• [Exercise]:
Your answer must consist solely of the line containing "Si -1.219 10.318 21.879" and each line after it through the end of the data, copied exactly.

(Records contained in a dataset)
========================================================================

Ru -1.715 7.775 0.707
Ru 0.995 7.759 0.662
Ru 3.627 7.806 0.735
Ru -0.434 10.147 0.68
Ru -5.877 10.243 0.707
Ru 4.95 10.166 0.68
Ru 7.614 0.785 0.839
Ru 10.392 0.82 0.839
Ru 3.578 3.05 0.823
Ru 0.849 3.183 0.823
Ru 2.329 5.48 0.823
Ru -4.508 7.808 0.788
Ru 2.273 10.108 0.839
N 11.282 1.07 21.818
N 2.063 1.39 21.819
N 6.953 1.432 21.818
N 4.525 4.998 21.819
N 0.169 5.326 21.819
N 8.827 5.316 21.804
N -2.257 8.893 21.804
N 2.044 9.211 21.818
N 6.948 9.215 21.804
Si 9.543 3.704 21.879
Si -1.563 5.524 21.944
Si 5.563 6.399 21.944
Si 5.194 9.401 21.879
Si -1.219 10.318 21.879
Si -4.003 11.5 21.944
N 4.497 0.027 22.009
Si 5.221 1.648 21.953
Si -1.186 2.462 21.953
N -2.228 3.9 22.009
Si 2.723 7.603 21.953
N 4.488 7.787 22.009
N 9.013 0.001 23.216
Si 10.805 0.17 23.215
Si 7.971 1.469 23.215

========================================================================

• [Expected output]:
Si -1.219 10.318 21.879
Si -4.003 11.5 21.944
N 4.497 0.027 22.009
Si 5.221 1.648 21.953
Si -1.186 2.462 21.953
N -2.228 3.9 22.009
Si 2.723 7.603 21.953
N 4.488 7.787 22.009
N 9.013 0.001 23.216
Si 10.805 0.17 23.215
Si 7.971 1.469 23.215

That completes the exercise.